■ What you should do
An exact copy of every record is the required answer.

##### Data records

Crystal  Symmetry  Case  Theory  Remark  (0/-1) charge transition level below the CBM [eV]
monoclinic CaMgBe4P4  No. 10  O_P defect  ML-HSE  further charges may be stable  0.01
monoclinic CuCrP2Se6  No. 14  V_Se defect  ML-r2SCAN with HSE06 band edges  further charges may be stable  0.42
Mg2BiVO6  Cmc21  Bi on Mg's site  ML-r2SCAN with HSE06 band edges  further charges may be stable  0.34
monoclinic Cu2CdSiSeS3  No. 8  N_S defect  ML-DD-RSH-CAM  further charges may be stable  1.75
Mg2Zn3SeTe4  I-4m2  Ag on Zn's site  ML-r2SCAN with HSE06 band edges  further charges may be stable  2.14
tetragonal PtS  No. 84  V_Pt defect  ML-r2SCAN with HSE06 band edges  further charges may be stable  1.04
tetragonal MgSiAs2  No. 122  O_As defect  ML-r2SCAN with HSE06 band edges  further charges may be stable  0.75
Al2GeSe  I-42d  Sb on Ge's site  ML-HSE  further charges may be stable  0.11
tetragonal AgZn2AlO4  No. 121  Zn_Al defect  ML-HSE  further charges may be stable  1.19
anti-K2NiF4-type Ca4Bi2O  -  Li_Ca defect  ML-DD-RSH-CAM  further charges may be stable  1.48
orthorhombic Ru2Ge3  No. 60  Al_Ge defect  ML-r2SCAN with HSE06 band edges  further charges may be stable  0.85
orthorhombic CN  No. 36  S_N defect  ML-HSE  further charges may be stable  1.17
orthorhombic CaSb3F15  No. 19  V_F defect  ML-r2SCAN with HSE06 band edges  further charges may be stable  2.01
rhombohedral MoTe2  No. 160  C_Te defect  ML-r2SCAN+rVV10 with HSE06 band edges  further charges may be stable  0.64
tetragonal CuGa2AsSe2  No. 119  Mg_Ga defect  ML-r2SCAN with HSE06 band edges  further charges may be stable  0.82
monoclinic InAl2P3  No. 9  Mg_Al defect  ML-HSE  further charges may be stable  2.28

MgSiON glass (21.9 at.% Mg, 20.2 at.% Si, 48.6 at.% O and 9.2 at.% N); an ML model of a learned potential; volumetric mass density 2.7 g/cm³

The (001) surface plane of orthorhombic Br1 F3 O1 (P2_12_12_1, #19) (from the bulk band edges) was studied in ML-r2SCAN+rVV10, where its ionization potential equals 9.02 eV.
Within ML-r2SCAN with HSE06 band edges, Zr_Sc in monoclinic Ca2 O6 Sb1 Sc1 (P2_1/c, #14) (defect formation energy minimized over growth conditions) (remark: further charges may be stable) is found to have a midgap formation energy of -0.35 eV.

Values estimated by a neural network for possibly hypothetical materials.

We ran ML-r²SCAN with hybrid band edges on amorphous Be0.9Si0.1O1.1 in contact with 1L MoS2 (remark: a learned potential made the glass; this method failed a lab check) and found that its electron barrier height is 3.7 eV. When amorphous Be0.6Lu0.4O1.03N0.11 in contact with 1L WS2 is calculated with ML-r²SCAN with hybrid band edges (remark: a learned potential made the glass; this method failed a lab check), the electron barrier height is 3.0 eV. We ran ML-r²SCAN with hybrid band edges on amorphous Al0.8Er0.2O1.5 in contact with 1L WS2 (remark: a learned potential made the glass; this method failed a lab check; 4f levels left out) and found that its electron barrier height is 2.1 eV. We ran ML-r²SCAN with hybrid band edges on amorphous Zn0.6Y0.4O1.2 in contact with InAlAs2 (remark: a learned potential made the glass; this method failed a lab check) and found that its electron barrier height is 0.3 eV. We ran ML-r²SCAN with hybrid band edges on amorphous PTaO5 on GaN (remark: a learned potential made the glass; this method failed a lab check) and found that its electron barrier height is 2.1 eV. We ran ML-r²SCAN with hybrid band edges on amorphous Ti2Y2O7 in contact with 1L WSe2 (remark: a learned potential made the glass; this method failed a lab check) and found that its electron barrier height is 1.3 eV. We ran ML-r²SCAN with hybrid band edges on amorphous Zr0.8Si0.2O1.2 in contact with Si (remark: a learned potential made the glass; this method failed a lab check) and found that its electron barrier height is 1.3 eV. We ran ML-r²SCAN with hybrid band edges on amorphous Ga0.6Zr0.4O1.7 on In2AsP (remark: a learned potential made the glass; this method failed a lab check) and found that its electron barrier height is 1.9 eV.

Task: estimate the ML-HSE06 on a learned potential's paths result for selenium vacancy diffusion in rhombohedral Sb2Se3 (antimony(III) selenide) [#166] (ion charge: -2, path: the easiest).
Answer: migration energy 0.68 eV

Task: estimate the ML-HSE06 on a learned potential's paths result for F_i diffusion in monoclinic Ba3La(CN2)2F5 [#8] (ion charge: -1, path: the easiest).
Answer: migration energy 0.35 eV

Task: estimate the ML-r2SCAN on a learned potential's paths result for aluminum vacancy diffusion in hexagonal BaAl5 intermetallic [#191] (path: the easiest).
Answer: migration energy 0.60 eV

Q: What does ML-r2SCAN on a learned potential's paths give for As_i diffusion in orthorhombic hafnium cobalt arsenide HfCoAs [#62] (path: the easiest)?
A: The migration energy is 1.10 eV.

Q: What does ML-r2SCAN on a learned potential's paths give for S_i diffusion in tetragonal ordered Zn0.75Cd0.25S [#121] (path: the easiest)?
A: The migration energy is 0.49 eV.

Q: What does ML-r2SCAN on a learned potential's paths give for titanium vacancy diffusion in omega-phase titanium (path: the easiest)?
A: The migration energy is 0.51 eV.

Q: What does ML-HSE06 on a learned potential's paths give for Ca_i diffusion in cubic CaO (calcia) [#225] (ion charge: 2, path: the easiest)?
A: The migration energy is 0.76 eV.

Task: estimate the ML-HSE06 on a learned potential's paths result for Ru migration by the vacancy mechanism in Ru2WO6 [Pna21] (charge: 2, path: the easiest).
Answer: migration energy 2.42 eV

Task: estimate the ML-r2SCAN on a learned potential's paths result for Ir_i diffusion in orthorhombic IrAg2Zn8 intermetallic [#71] (path: the easiest).
Answer: migration energy 0.84 eV

Task: estimate the ML-HSE06 on a learned potential's paths result for oxygen vacancy diffusion in tetragonal Y2TeO6 [#136] (ion charge: -2, path: the easiest).
Answer: migration energy 1.05 eV

Task: estimate the ML-HSE06 on a learned potential's paths result for Ba_i diffusion in tetragonal BaSe2 (barium diselenide) [#140] (ion charge: 2, path: the easiest).
Answer: migration energy 0.20 eV

Task: estimate the ML-r2SCAN+rVV10 on a learned potential's paths result for calcium vacancy diffusion in rhombohedral Ca2La2CN [#166] (path: the easiest).
Answer: migration energy 0.73 eV

Task: estimate the ML-r2SCAN on a learned potential's paths result for Bi_i diffusion in tetragonal La5Rh2Bi intermetallic [#140] (path: the easiest).
Answer: migration energy 0.63 eV

Task: estimate the ML-r2SCAN on a learned potential's paths result for O migration by the vacancy mechanism in LaW2SbO9 [C2/c] (charge: -2, path: the easiest).
Answer: migration energy 0.70 eV

Task: estimate the ML-HSE06 on a learned potential's paths result for oxygen vacancy diffusion in trigonal Ra3TaAlC3O13 [#165] (ion charge: -2, path: the easiest).
Answer: migration energy 0.71 eV

Q: What does ML-r2SCAN on a learned potential's paths give for Sn_i diffusion in hexagonal ScSn3 intermetallic [#194] (path: the easiest)?
A: The migration energy is 0.09 eV.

##########

■ Written solution
Crystal  Symmetry  Case  Theory  Remark  (0/-1) charge transition level below the CBM [eV]
monoclinic CaMgBe4P4  No. 10  O_P defect  ML-HSE  further charges may be stable  0.01
monoclinic CuCrP2Se6  No. 14  V_Se defect  ML-r2SCAN with HSE06 band edges  further charges may be stable  0.42
Mg2BiVO6  Cmc21  Bi on Mg's site  ML-r2SCAN with HSE06 band edges  further charges may be stable  0.34
monoclinic Cu2CdSiSeS3  No. 8  N_S defect  ML-DD-RSH-CAM  further charges may be stable  1.75
Mg2Zn3SeTe4  I-4m2  Ag on Zn's site  ML-r2SCAN with HSE06 band edges  further charges may be stable  2.14
tetragonal PtS  No. 84  V_Pt defect  ML-r2SCAN with HSE06 band edges  further charges may be stable  1.04
tetragonal MgSiAs2  No. 122  O_As defect  ML-r2SCAN with HSE06 band edges  further charges may be stable  0.75
Al2GeSe  I-42d  Sb on Ge's site  ML-HSE  further charges may be stable  0.11
tetragonal AgZn2AlO4  No. 121  Zn_Al defect  ML-HSE  further charges may be stable  1.19
anti-K2NiF4-type Ca4Bi2O  -  Li_Ca defect  ML-DD-RSH-CAM  further charges may be stable  1.48
orthorhombic Ru2Ge3  No. 60  Al_Ge defect  ML-r2SCAN with HSE06 band edges  further charges may be stable  0.85
orthorhombic CN  No. 36  S_N defect  ML-HSE  further charges may be stable  1.17
orthorhombic CaSb3F15  No. 19  V_F defect  ML-r2SCAN with HSE06 band edges  further charges may be stable  2.01
rhombohedral MoTe2  No. 160  C_Te defect  ML-r2SCAN+rVV10 with HSE06 band edges  further charges may be stable  0.64
tetragonal CuGa2AsSe2  No. 119  Mg_Ga defect  ML-r2SCAN with HSE06 band edges  further charges may be stable  0.82
monoclinic InAl2P3  No. 9  Mg_Al defect  ML-HSE  further charges may be stable  2.28

MgSiON glass (21.9 at.% Mg, 20.2 at.% Si, 48.6 at.% O and 9.2 at.% N); an ML model of a learned potential; volumetric mass density 2.7 g/cm³

The (001) surface plane of orthorhombic Br1 F3 O1 (P2_12_12_1, #19) (from the bulk band edges) was studied in ML-r2SCAN+rVV10, where its ionization potential equals 9.02 eV.
Within ML-r2SCAN with HSE06 band edges, Zr_Sc in monoclinic Ca2 O6 Sb1 Sc1 (P2_1/c, #14) (defect formation energy minimized over growth conditions) (remark: further charges may be stable) is found to have a midgap formation energy of -0.35 eV.

Values estimated by a neural network for possibly hypothetical materials.

We ran ML-r²SCAN with hybrid band edges on amorphous Be0.9Si0.1O1.1 in contact with 1L MoS2 (remark: a learned potential made the glass; this method failed a lab check) and found that its electron barrier height is 3.7 eV. When amorphous Be0.6Lu0.4O1.03N0.11 in contact with 1L WS2 is calculated with ML-r²SCAN with hybrid band edges (remark: a learned potential made the glass; this method failed a lab check), the electron barrier height is 3.0 eV. We ran ML-r²SCAN with hybrid band edges on amorphous Al0.8Er0.2O1.5 in contact with 1L WS2 (remark: a learned potential made the glass; this method failed a lab check; 4f levels left out) and found that its electron barrier height is 2.1 eV. We ran ML-r²SCAN with hybrid band edges on amorphous Zn0.6Y0.4O1.2 in contact with InAlAs2 (remark: a learned potential made the glass; this method failed a lab check) and found that its electron barrier height is 0.3 eV. We ran ML-r²SCAN with hybrid band edges on amorphous PTaO5 on GaN (remark: a learned potential made the glass; this method failed a lab check) and found that its electron barrier height is 2.1 eV. We ran ML-r²SCAN with hybrid band edges on amorphous Ti2Y2O7 in contact with 1L WSe2 (remark: a learned potential made the glass; this method failed a lab check) and found that its electron barrier height is 1.3 eV. We ran ML-r²SCAN with hybrid band edges on amorphous Zr0.8Si0.2O1.2 in contact with Si (remark: a learned potential made the glass; this method failed a lab check) and found that its electron barrier height is 1.3 eV. We ran ML-r²SCAN with hybrid band edges on amorphous Ga0.6Zr0.4O1.7 on In2AsP (remark: a learned potential made the glass; this method failed a lab check) and found that its electron barrier height is 1.9 eV.

Task: estimate the ML-HSE06 on a learned potential's paths result for selenium vacancy diffusion in rhombohedral Sb2Se3 (antimony(III) selenide) [#166] (ion charge: -2, path: the easiest).
Answer: migration energy 0.68 eV

Task: estimate the ML-HSE06 on a learned potential's paths result for F_i diffusion in monoclinic Ba3La(CN2)2F5 [#8] (ion charge: -1, path: the easiest).
Answer: migration energy 0.35 eV

Task: estimate the ML-r2SCAN on a learned potential's paths result for aluminum vacancy diffusion in hexagonal BaAl5 intermetallic [#191] (path: the easiest).
Answer: migration energy 0.60 eV

Q: What does ML-r2SCAN on a learned potential's paths give for As_i diffusion in orthorhombic hafnium cobalt arsenide HfCoAs [#62] (path: the easiest)?
A: The migration energy is 1.10 eV.

Q: What does ML-r2SCAN on a learned potential's paths give for S_i diffusion in tetragonal ordered Zn0.75Cd0.25S [#121] (path: the easiest)?
A: The migration energy is 0.49 eV.

Q: What does ML-r2SCAN on a learned potential's paths give for titanium vacancy diffusion in omega-phase titanium (path: the easiest)?
A: The migration energy is 0.51 eV.

Q: What does ML-HSE06 on a learned potential's paths give for Ca_i diffusion in cubic CaO (calcia) [#225] (ion charge: 2, path: the easiest)?
A: The migration energy is 0.76 eV.

Task: estimate the ML-HSE06 on a learned potential's paths result for Ru migration by the vacancy mechanism in Ru2WO6 [Pna21] (charge: 2, path: the easiest).
Answer: migration energy 2.42 eV

Task: estimate the ML-r2SCAN on a learned potential's paths result for Ir_i diffusion in orthorhombic IrAg2Zn8 intermetallic [#71] (path: the easiest).
Answer: migration energy 0.84 eV

Task: estimate the ML-HSE06 on a learned potential's paths result for oxygen vacancy diffusion in tetragonal Y2TeO6 [#136] (ion charge: -2, path: the easiest).
Answer: migration energy 1.05 eV

Task: estimate the ML-HSE06 on a learned potential's paths result for Ba_i diffusion in tetragonal BaSe2 (barium diselenide) [#140] (ion charge: 2, path: the easiest).
Answer: migration energy 0.20 eV

Task: estimate the ML-r2SCAN+rVV10 on a learned potential's paths result for calcium vacancy diffusion in rhombohedral Ca2La2CN [#166] (path: the easiest).
Answer: migration energy 0.73 eV

Task: estimate the ML-r2SCAN on a learned potential's paths result for Bi_i diffusion in tetragonal La5Rh2Bi intermetallic [#140] (path: the easiest).
Answer: migration energy 0.63 eV

Task: estimate the ML-r2SCAN on a learned potential's paths result for O migration by the vacancy mechanism in LaW2SbO9 [C2/c] (charge: -2, path: the easiest).
Answer: migration energy 0.70 eV

Task: estimate the ML-HSE06 on a learned potential's paths result for oxygen vacancy diffusion in trigonal Ra3TaAlC3O13 [#165] (ion charge: -2, path: the easiest).
Answer: migration energy 0.71 eV

Q: What does ML-r2SCAN on a learned potential's paths give for Sn_i diffusion in hexagonal ScSn3 intermetallic [#194] (path: the easiest)?
A: The migration energy is 0.09 eV.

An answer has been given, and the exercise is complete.